INSTRUCTIONS FOR THE TASK: The expected output is a verbatim reprint of the lines from the beginning of the data that follows through the line that contains "ML-r²SCAN+U & 14.9 \\".
══════
Crystal & Space group & Theory & Hole effective mass along [001] [mₑ] \\
\hline
BrCl$_{4}$GaSn & C2/m & ML-r²SCAN+rVV10 & 1.68 \\
B$_{7}$ClMn$_{3}$O$_{13}$ & R3c & ML-r²SCAN+U & 13.8 \\
O$_{3}$Rb$_{3}$SeV & R3c & ML-r²SCAN+rVV10 & 11.5 \\
MgMnO$_{24}$Sr$_{7}$Ti$_{7}$ & R3m & ML-r²SCAN+U & 2.22 \\
N$_{8}$Si$_{6}$Sr & Imm2 & ML-DFT-r2SCAN & 2.49 \\
Sr16Ni15OsO48 & Cm & ML-r²SCAN+U & 8.2 \\
Ca$_{3}$O$_{24}$P$_{6}$V$_{4}$ & P2$_{1}$ & ML-r²SCAN+U & 14.9 \\
Bi$_{2}$F$_{8}$Zr & C2/m & ML-DFT-r2SCAN & 1.38 \\
Cs$_{4}$F$_{11}$TiTl & P2$_{1}$/c & ML-DFT-r2SCAN & 30 \\
CuH$_{6}$O$_{5}$Se$_{4}$ & Pmn2$_{1}$ & ML-r²SCAN+rVV10 & 4.1 \\
B$_{6}$O$_{18}$Sr$_{7}$Ti & R-3 & ML-DFT-r2SCAN & 9.8 \\
CdCsLiO$_{2}$ & C2/m & ML-DFT-r2SCAN & 2.71 \\
Al$_{2}$Mg$_{3}$S$_{6}$ & R3 & ML-r²SCAN+rVV10 & 2.42 \\
Rb3Bi(AsO4)2 & P-3m1 & ML-DFT-r2SCAN & 2.72 \\
Ag$_{2}$HgSe$_{16}$Sn$_{5}$Zr$_{2}$ & P2$_{1}$/c & ML-r²SCAN+rVV10 & 2.13 \\
Lu2TiUO8 & I-4m2 & ML-r²SCAN+U & 3.8 \\
AlKTe$_{2}$ & I4/mcm & ML-r²SCAN+rVV10 & 1.30 \\
Al$_{2}$PbS$_{2}$Se$_{2}$ & Cccm & ML-r²SCAN+rVV10 & 0.75 \\
F$_{5}$FeTl$_{2}$ & Cmcm & ML-DFT-r2SCAN & 1.73 \\
Ag$_{3}$Cs$_{4}$I$_{18}$Np$_{2}$PaRb$_{2}$ & P-3m1 & ML-r²SCAN+U+rVV10 & 9.7 \\
C10H10Cl2ZnN2S2 & Fdd2 & ML-r²SCAN+rVV10 & 4.4 \\
RuMo2Se2S4 & P3m1 & ML-r²SCAN+rVV10 & 3.2 \\
SbSe$_{12}$SiY$_{4}$ & C2 & ML-r²SCAN+rVV10 & 3.9 \\
AgAs$_{2}$S$_{2}$ScSe$_{2}$Te & R3m & ML-r²SCAN+rVV10 & 0.83 \\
{"compound": "Si₀.₇₅Ge₀.₂₅/Al₀.₉₃₇₅Ga₀.₀₆₂₅P heterojunction on GaAs(001)", "method": "ML-HSE06+SOC", "remark": "this method failed a lab check", "electron barrier from the first layer into the second [eV]": 0.1}
{"compound": "Ti(0001) [P6₃/mmc] contact on KCl(100) [Fm3̄m], coincidence cell 2", "method": "ML-r2SCAN+rVV10 with HSE06 band edges", "remark": "this method failed a lab check", "electron barrier [eV]": 0.9}
{"compound": "niobium magnesium indium zinc oxide glass (Mg/(Nb+Mg+In+Zn) = 0.26, In/(Nb+Mg+In+Zn) = 0.21, Zn/(Nb+Mg+In+Zn) = 0.14)", "method": "ML-r2SCAN+rVV10", "remark": "a learned potential made the glass", "density [g/cm³]": 5.1}
{"compound": "bilayer Bi₂Se₂Te", "method": "ML-r2SCAN+rVV10", "remark": "this method failed a lab check", "work of separation [J/m²]": 0.29}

## Bi7CrRu16O48 (#162)
ML-r2SCAN results
degree of transport spin polarisation: 7 %

## Au6CoAl3 (#11)
ML-r2SCAN results
degree of transport spin polarisation: 33 %

## Ca22Ni7Sn2Au3 (#70)
ML-r2SCAN results
degree of transport spin polarisation: 1 %

## VCo4Pt (#216)
ML-r2SCAN results
degree of transport spin polarisation: 25 %

## FeAl2Si (#62)
ML-r2SCAN results
degree of transport spin polarisation: 15 %

## Mo4Ru3 (#139)
ML-r2SCAN results
degree of transport spin polarisation: 1 %

## Nb9FeTe2Pd2S7 (#12)
ML-r2SCAN results
degree of transport spin polarisation: -4 %

## ScMnRhS (#216)
ML-r2SCAN results
degree of transport spin polarisation: 15 %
At the ML-r2SCAN shifted to the HSE06 gap level, GeSn(BO3)2 (space group R-3) shows an Abbe number (νd) of 25.6.
According to ML-r2SCAN+U shifted to the HSE06 gap, Li2MnSi2O6 (space group Fdd2) has an Abbe number (νd) of 65.
At the ML-r2SCAN with independent particles and G0W0's gap level, AgMo2SbO8 (space group Pc) shows an Abbe number (νd) of 16.6.
At the ML-r2SCAN shifted to the HSE06 gap level, RbNpF6 (space group R-3) shows an Abbe number (νd) of 60.6.
According to ML-r2SCAN+rVV10 shifted to the HSE06 gap, Tl2SiTe3 (space group P21/c) has an Abbe number (νd) of 5.72.
At the ML-r2SCAN+rVV10 shifted to the HSE06 gap level, Cs2HgI2F2 (space group I4/mmm) shows an Abbe number (νd) of 18.5.
According to ML-r2SCAN+U shifted to the HSE06 gap, ordered TiTa0.5Nb0.5O4 (space group P1) has an Abbe number (νd) of 9.4.
According to ML-r2SCAN shifted to the HSE06 gap, Sn7Cl2F12 (space group P-6) has an Abbe number (νd) of 21.4.
At the ML-r2SCAN shifted to the HSE06 gap level, Na2Zn3Cl8 (space group R-3m) shows an Abbe number (νd) of 45.4.
According to ML-r2SCAN shifted to the HSE06 gap, RaCu(CO3)2 (space group P-1) has an Abbe number (νd) of 39.6.
According to ML-r2SCAN shifted to the HSE06 gap, CaS3O10 (space group Pbcn) has an Abbe number (νd) of 77.
According to ML-r2SCAN shifted to the HSE06 gap, K5Ca6Mg4V5O25 (space group Immm) has an Abbe number (νd) of 29.5.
══════
WRITTEN SOLUTION:
Crystal & Space group & Theory & Hole effective mass along [001] [mₑ] \\
\hline
BrCl$_{4}$GaSn & C2/m & ML-r²SCAN+rVV10 & 1.68 \\
B$_{7}$ClMn$_{3}$O$_{13}$ & R3c & ML-r²SCAN+U & 13.8 \\
O$_{3}$Rb$_{3}$SeV & R3c & ML-r²SCAN+rVV10 & 11.5 \\
MgMnO$_{24}$Sr$_{7}$Ti$_{7}$ & R3m & ML-r²SCAN+U & 2.22 \\
N$_{8}$Si$_{6}$Sr & Imm2 & ML-DFT-r2SCAN & 2.49 \\
Sr16Ni15OsO48 & Cm & ML-r²SCAN+U & 8.2 \\
Ca$_{3}$O$_{24}$P$_{6}$V$_{4}$ & P2$_{1}$ & ML-r²SCAN+U & 14.9 \\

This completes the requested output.